Your goal →
Nothing outside the range is wanted. Repeat exactly the lines below from the one with "monoclinic HfO2; Ca" through the one with "4H-SiC; B substituting".

Record set →
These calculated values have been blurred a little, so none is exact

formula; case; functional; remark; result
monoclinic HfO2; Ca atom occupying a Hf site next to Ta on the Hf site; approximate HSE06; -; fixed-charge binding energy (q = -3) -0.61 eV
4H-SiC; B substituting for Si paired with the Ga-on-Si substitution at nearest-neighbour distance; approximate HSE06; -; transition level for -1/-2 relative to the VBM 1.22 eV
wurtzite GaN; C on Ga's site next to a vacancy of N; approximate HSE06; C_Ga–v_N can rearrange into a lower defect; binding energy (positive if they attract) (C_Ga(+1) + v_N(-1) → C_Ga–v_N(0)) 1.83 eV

Solution below →
monoclinic HfO2; Ca atom occupying a Hf site next to Ta on the Hf site; approximate HSE06; -; fixed-charge binding energy (q = -3) -0.61 eV
4H-SiC; B substituting for Si paired with the Ga-on-Si substitution at nearest-neighbour distance; approximate HSE06; -; transition level for -1/-2 relative to the VBM 1.22 eV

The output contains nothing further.